What needs to be done | Wherever "Cmcm" occurs in the entries, copy the line that holds it.

Input for this task |
######
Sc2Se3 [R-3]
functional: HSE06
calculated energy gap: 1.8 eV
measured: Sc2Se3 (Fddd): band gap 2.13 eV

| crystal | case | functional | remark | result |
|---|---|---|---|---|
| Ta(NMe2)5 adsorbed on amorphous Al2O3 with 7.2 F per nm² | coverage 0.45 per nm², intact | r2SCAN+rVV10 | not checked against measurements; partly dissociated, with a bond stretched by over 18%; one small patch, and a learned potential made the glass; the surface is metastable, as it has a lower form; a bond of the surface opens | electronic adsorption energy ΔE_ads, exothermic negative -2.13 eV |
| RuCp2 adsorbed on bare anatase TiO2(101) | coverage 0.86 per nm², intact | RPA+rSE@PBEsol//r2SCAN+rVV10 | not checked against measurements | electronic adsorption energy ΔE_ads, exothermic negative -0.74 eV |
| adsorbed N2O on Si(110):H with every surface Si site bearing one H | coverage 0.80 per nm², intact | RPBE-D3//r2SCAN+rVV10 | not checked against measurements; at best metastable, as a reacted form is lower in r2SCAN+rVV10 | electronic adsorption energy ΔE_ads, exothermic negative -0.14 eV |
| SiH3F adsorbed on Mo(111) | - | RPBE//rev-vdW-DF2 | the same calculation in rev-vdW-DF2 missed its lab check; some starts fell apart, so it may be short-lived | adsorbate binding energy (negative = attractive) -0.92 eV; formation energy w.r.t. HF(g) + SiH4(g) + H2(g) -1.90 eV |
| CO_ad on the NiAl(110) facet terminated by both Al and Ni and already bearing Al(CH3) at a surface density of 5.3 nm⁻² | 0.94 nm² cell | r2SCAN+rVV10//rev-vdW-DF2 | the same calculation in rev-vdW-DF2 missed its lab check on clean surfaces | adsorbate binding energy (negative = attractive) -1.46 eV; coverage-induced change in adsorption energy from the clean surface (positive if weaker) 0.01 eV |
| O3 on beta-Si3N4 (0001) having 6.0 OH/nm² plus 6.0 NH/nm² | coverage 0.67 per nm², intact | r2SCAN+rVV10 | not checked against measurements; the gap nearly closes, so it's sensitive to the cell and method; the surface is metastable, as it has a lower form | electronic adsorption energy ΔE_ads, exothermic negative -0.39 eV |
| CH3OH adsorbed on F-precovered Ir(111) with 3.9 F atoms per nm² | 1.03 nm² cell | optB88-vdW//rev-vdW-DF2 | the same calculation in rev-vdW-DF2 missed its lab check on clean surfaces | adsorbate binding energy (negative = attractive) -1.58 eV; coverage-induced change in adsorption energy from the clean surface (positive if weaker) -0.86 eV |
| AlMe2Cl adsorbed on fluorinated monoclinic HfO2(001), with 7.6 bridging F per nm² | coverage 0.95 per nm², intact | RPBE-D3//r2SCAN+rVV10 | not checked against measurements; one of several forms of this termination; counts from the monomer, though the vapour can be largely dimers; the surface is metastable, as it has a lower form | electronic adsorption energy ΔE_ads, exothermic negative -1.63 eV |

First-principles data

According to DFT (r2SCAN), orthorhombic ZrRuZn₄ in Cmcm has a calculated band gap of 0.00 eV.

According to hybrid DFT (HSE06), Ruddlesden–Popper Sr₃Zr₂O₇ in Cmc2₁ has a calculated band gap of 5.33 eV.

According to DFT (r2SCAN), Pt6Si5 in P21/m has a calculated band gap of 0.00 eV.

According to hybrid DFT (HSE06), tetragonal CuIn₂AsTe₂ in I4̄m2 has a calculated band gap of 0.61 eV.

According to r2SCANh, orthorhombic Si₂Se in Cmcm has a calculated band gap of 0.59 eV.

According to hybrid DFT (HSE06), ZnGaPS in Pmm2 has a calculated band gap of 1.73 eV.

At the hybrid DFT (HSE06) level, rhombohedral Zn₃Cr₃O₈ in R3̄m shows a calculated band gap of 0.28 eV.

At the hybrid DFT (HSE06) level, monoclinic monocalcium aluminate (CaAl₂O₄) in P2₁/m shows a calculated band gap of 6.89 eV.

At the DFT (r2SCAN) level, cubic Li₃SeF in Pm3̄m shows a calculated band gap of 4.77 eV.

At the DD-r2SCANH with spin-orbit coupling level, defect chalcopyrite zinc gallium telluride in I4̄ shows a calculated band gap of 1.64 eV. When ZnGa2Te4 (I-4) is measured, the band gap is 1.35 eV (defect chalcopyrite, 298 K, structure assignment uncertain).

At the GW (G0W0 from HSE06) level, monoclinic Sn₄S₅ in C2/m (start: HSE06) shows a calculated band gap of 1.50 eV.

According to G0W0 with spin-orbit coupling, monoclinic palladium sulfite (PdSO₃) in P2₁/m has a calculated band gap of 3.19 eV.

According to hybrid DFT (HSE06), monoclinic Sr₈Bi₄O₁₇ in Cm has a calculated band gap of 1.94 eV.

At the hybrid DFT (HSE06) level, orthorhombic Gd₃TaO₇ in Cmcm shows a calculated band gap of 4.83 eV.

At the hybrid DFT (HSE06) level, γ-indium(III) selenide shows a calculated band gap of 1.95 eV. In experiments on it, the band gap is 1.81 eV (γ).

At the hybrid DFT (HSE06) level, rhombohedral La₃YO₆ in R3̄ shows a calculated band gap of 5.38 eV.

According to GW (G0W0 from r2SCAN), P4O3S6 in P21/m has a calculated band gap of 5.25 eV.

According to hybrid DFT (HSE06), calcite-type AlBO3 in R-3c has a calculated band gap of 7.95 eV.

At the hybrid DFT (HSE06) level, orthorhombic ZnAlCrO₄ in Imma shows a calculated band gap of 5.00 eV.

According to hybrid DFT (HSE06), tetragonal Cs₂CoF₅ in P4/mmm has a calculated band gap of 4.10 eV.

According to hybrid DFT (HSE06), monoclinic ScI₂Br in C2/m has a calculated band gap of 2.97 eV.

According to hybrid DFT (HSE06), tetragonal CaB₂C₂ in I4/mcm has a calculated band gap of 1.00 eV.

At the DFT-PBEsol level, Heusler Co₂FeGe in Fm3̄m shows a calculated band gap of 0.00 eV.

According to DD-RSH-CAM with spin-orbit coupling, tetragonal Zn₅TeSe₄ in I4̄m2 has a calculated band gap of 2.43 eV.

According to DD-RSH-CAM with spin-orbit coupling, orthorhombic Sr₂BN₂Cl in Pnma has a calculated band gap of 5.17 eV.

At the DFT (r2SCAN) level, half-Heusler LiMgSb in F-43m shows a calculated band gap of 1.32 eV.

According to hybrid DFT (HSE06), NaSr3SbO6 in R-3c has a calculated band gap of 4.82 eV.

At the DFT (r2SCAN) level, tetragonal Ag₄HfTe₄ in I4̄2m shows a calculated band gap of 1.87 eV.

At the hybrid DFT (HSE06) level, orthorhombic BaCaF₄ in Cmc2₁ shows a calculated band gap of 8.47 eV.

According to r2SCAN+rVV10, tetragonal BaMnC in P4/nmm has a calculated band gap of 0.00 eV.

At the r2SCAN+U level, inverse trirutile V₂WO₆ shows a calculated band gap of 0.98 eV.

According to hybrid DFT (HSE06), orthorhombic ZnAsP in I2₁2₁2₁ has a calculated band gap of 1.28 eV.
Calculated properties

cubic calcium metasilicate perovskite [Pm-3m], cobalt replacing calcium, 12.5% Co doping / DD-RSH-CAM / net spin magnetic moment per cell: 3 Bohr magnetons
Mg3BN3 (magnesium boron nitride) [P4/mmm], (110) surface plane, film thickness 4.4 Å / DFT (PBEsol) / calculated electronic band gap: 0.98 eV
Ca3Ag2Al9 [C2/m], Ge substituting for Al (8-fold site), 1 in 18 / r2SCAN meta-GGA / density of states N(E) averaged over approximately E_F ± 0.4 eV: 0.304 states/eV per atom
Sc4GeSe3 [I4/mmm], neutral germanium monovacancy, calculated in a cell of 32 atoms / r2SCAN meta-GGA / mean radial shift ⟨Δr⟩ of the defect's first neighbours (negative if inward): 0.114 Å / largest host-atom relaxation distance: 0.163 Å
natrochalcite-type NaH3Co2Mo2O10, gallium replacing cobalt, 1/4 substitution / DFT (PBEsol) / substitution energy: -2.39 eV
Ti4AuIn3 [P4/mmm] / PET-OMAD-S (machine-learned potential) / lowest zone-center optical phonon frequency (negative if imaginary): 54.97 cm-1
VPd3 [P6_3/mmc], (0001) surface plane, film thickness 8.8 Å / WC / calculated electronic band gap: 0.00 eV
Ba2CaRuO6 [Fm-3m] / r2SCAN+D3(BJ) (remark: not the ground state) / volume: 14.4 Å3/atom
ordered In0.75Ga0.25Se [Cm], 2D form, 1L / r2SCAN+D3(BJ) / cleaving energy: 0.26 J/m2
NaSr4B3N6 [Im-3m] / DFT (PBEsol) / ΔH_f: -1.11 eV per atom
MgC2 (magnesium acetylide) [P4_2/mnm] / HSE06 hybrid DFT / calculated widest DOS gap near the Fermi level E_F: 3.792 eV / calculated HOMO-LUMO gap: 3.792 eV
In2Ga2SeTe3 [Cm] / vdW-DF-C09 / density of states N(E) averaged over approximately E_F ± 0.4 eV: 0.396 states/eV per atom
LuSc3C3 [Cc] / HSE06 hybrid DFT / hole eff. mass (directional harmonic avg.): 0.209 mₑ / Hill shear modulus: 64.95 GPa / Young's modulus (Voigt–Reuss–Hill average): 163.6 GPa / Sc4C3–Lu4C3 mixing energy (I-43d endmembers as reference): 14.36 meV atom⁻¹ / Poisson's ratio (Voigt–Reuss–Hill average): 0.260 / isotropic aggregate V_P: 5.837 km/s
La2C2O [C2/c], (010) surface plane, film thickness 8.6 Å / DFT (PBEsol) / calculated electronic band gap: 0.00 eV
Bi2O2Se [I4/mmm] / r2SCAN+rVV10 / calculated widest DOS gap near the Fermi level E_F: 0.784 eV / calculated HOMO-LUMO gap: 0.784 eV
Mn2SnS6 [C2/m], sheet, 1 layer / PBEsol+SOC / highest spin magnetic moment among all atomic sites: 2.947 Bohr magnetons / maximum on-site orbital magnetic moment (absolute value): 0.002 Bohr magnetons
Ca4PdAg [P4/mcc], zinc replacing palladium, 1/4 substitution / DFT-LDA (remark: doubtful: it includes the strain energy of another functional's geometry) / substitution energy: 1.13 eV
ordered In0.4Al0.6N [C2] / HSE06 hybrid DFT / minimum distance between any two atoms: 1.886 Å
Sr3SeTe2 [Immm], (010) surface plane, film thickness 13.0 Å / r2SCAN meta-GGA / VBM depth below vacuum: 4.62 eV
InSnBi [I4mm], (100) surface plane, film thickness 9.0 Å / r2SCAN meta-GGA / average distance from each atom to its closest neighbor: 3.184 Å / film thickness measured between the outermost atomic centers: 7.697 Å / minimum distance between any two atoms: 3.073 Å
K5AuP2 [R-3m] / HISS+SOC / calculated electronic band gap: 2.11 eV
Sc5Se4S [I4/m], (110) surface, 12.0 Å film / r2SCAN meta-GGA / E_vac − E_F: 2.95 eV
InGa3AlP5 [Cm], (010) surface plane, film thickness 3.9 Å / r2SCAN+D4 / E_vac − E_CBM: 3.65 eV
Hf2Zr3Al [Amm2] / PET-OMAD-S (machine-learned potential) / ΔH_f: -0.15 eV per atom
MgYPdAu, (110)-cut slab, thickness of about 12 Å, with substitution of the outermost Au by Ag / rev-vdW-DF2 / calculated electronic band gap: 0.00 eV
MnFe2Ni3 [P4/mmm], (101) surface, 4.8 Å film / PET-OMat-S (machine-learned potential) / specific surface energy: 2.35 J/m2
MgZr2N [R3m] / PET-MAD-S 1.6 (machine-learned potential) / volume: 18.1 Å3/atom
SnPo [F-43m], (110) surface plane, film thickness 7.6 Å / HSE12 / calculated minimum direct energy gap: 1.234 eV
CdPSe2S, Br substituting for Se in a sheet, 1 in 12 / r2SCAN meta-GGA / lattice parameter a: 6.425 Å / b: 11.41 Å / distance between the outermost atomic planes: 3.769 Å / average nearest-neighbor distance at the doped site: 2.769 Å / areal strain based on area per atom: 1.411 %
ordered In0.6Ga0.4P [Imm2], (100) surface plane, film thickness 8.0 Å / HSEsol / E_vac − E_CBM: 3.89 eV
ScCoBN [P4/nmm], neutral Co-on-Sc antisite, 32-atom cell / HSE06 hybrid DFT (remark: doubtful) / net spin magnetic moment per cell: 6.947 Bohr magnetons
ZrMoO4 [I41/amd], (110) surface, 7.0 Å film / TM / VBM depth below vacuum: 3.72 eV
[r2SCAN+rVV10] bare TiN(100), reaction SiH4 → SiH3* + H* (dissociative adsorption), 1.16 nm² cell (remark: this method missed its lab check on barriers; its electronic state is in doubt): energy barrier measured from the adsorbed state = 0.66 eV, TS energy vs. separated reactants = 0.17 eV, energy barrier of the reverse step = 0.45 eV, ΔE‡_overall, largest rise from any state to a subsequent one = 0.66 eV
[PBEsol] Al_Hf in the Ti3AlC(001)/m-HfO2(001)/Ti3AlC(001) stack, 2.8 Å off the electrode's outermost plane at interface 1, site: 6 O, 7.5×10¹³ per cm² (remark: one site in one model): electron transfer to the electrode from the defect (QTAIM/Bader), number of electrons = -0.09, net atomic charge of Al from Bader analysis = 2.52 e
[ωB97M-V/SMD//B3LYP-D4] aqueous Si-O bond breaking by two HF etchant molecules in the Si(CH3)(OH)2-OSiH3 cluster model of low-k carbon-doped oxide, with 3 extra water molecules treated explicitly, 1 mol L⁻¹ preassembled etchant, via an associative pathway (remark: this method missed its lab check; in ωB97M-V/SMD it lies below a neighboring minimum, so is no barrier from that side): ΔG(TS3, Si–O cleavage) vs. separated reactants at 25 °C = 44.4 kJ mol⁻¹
######
Output for this exercise |
According to DFT (r2SCAN), orthorhombic ZrRuZn₄ in Cmcm has a calculated band gap of 0.00 eV.
According to r2SCANh, orthorhombic Si₂Se in Cmcm has a calculated band gap of 0.59 eV.
At the hybrid DFT (HSE06) level, orthorhombic Gd₃TaO₇ in Cmcm shows a calculated band gap of 4.83 eV.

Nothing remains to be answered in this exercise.